| Exercise requirements |
Beneath this line is the data. Output exactly the lines from the line with "clean GaAs(111)B(2×2) slab" to the line with "CH$_2$CH(CH$_2$)O(a) → CH$_2$CH(CH)O(a)", both ends included, and nothing more.

Dataset excerpts:
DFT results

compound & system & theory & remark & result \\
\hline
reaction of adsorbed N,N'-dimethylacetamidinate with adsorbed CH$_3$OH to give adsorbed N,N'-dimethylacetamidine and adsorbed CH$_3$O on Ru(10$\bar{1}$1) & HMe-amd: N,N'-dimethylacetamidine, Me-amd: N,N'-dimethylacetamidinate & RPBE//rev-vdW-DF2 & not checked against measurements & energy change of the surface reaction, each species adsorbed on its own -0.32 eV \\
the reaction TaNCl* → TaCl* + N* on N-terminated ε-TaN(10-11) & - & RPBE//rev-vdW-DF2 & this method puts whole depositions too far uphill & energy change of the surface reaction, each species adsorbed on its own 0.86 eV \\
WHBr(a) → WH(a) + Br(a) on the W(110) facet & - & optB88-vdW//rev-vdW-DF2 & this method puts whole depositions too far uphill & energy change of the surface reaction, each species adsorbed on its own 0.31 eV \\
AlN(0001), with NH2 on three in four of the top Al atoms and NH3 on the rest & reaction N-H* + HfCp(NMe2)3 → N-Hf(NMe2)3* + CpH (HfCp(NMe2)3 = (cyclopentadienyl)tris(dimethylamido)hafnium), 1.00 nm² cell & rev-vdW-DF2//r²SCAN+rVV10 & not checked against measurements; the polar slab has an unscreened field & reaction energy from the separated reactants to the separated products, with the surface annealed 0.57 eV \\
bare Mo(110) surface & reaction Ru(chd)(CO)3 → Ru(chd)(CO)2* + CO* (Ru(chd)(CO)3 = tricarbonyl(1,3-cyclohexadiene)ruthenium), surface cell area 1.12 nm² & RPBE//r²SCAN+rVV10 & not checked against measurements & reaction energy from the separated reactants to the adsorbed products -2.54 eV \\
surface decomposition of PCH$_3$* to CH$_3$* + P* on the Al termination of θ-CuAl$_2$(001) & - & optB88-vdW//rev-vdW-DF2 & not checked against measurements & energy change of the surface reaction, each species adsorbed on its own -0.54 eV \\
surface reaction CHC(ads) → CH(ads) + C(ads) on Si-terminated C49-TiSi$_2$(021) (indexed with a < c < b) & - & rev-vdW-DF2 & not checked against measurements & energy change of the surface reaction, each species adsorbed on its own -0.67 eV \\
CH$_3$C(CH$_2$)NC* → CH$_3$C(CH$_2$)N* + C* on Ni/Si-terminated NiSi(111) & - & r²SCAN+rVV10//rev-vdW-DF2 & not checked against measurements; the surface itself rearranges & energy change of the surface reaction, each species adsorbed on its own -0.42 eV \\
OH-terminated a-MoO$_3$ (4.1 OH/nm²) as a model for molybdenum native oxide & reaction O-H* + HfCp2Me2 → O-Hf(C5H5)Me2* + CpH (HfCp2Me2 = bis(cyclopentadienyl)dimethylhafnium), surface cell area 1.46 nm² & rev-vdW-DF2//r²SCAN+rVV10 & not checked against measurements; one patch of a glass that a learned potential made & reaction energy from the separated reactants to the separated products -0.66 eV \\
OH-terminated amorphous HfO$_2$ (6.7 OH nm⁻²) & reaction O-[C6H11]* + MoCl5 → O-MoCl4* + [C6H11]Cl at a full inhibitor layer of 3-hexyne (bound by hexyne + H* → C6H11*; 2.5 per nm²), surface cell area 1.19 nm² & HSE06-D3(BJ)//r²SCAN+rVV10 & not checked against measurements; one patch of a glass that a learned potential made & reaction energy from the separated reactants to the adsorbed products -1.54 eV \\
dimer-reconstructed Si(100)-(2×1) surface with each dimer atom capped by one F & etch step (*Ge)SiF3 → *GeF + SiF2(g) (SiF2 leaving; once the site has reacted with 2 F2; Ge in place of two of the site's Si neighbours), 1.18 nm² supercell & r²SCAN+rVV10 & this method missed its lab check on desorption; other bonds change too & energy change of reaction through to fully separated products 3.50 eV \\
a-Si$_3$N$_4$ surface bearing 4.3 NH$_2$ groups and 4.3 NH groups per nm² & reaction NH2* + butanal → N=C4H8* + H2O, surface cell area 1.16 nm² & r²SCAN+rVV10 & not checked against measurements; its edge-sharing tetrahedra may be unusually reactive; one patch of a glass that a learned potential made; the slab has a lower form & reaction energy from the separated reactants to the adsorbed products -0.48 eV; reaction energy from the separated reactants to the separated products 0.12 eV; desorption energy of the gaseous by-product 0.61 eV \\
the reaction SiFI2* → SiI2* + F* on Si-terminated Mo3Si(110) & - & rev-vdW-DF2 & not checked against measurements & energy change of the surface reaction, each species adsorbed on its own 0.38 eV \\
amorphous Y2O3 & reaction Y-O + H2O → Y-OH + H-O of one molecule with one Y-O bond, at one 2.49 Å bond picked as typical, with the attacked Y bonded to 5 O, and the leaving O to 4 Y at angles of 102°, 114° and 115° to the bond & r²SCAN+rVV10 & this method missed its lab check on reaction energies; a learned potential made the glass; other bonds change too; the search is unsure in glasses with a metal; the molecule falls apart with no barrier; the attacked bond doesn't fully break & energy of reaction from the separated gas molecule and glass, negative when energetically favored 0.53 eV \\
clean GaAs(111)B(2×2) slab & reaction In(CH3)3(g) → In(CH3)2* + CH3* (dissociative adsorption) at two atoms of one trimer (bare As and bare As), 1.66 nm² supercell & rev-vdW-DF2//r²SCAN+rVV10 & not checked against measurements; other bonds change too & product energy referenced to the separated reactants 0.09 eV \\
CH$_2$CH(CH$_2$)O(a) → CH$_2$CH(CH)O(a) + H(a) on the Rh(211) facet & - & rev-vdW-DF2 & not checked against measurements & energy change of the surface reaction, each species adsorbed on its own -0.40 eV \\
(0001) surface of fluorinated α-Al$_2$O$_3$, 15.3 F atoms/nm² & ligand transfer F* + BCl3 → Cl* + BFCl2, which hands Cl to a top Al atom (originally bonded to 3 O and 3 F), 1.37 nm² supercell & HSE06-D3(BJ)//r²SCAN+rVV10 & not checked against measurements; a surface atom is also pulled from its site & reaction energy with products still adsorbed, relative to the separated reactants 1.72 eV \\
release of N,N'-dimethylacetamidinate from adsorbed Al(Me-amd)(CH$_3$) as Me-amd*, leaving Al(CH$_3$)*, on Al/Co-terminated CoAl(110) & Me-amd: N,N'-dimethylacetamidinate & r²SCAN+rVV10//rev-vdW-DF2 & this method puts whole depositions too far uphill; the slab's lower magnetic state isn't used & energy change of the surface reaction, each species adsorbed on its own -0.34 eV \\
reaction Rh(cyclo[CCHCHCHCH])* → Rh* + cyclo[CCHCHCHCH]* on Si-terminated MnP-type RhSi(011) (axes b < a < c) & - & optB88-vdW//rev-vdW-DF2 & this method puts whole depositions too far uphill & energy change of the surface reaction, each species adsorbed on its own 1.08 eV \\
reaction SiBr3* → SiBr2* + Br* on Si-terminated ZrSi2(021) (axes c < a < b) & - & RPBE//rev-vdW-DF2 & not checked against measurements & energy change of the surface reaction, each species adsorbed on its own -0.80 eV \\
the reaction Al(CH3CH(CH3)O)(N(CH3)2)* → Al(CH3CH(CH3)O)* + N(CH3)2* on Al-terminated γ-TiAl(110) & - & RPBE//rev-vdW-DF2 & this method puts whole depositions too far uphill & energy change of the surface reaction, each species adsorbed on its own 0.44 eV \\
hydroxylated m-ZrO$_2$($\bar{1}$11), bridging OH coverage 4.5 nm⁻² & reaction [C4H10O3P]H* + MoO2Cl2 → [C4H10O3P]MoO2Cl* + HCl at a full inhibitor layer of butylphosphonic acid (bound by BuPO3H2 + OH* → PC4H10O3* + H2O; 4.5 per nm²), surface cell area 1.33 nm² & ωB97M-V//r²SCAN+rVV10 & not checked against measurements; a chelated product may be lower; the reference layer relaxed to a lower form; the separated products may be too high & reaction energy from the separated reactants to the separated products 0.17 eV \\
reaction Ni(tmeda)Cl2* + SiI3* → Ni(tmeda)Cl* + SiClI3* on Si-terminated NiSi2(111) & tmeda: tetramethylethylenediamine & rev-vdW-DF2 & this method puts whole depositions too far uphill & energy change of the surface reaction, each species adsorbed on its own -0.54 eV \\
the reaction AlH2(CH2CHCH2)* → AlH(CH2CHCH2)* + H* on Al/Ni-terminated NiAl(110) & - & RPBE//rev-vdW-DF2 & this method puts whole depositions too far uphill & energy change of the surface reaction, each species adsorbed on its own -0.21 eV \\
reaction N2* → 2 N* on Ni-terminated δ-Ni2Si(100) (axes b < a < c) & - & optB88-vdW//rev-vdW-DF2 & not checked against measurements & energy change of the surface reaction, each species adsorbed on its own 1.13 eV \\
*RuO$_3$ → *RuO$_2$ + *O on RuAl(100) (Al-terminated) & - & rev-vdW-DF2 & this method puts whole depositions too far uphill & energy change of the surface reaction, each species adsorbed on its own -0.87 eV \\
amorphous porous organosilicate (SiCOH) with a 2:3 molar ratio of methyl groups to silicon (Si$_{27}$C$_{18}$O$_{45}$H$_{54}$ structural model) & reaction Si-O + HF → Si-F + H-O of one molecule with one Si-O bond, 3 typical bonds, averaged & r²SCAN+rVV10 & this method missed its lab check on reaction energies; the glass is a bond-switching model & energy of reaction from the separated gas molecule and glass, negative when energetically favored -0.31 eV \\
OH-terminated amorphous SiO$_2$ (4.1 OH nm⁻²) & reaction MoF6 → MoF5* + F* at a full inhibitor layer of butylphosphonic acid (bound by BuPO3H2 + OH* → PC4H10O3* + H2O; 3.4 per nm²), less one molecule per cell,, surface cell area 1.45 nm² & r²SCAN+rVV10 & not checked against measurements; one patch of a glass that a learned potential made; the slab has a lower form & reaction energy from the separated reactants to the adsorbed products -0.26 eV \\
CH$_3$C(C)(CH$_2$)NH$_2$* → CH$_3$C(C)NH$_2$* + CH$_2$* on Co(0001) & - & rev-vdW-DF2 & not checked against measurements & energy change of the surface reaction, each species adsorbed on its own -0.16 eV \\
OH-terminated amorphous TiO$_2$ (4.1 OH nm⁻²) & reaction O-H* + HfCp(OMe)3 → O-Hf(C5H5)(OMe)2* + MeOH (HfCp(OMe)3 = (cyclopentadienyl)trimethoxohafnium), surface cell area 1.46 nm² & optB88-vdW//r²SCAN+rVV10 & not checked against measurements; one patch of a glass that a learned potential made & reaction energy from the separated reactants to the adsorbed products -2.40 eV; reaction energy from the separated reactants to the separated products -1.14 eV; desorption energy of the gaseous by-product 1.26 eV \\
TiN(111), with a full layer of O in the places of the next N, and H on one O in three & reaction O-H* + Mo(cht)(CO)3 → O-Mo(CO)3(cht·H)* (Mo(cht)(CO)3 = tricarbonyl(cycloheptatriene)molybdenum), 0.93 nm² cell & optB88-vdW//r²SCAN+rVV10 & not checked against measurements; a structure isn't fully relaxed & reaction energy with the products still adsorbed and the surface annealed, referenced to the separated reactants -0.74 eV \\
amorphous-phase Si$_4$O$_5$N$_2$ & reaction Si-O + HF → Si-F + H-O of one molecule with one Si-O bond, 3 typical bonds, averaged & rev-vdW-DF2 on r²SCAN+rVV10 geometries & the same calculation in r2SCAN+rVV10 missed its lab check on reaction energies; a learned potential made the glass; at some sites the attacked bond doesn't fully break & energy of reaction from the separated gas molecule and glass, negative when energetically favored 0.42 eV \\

| The answer |
clean GaAs(111)B(2×2) slab & reaction In(CH3)3(g) → In(CH3)2* + CH3* (dissociative adsorption) at two atoms of one trimer (bare As and bare As), 1.66 nm² supercell & rev-vdW-DF2//r²SCAN+rVV10 & not checked against measurements; other bonds change too & product energy referenced to the separated reactants 0.09 eV \\
CH$_2$CH(CH$_2$)O(a) → CH$_2$CH(CH)O(a) + H(a) on the Rh(211) facet & - & rev-vdW-DF2 & not checked against measurements & energy change of the surface reaction, each species adsorbed on its own -0.40 eV \\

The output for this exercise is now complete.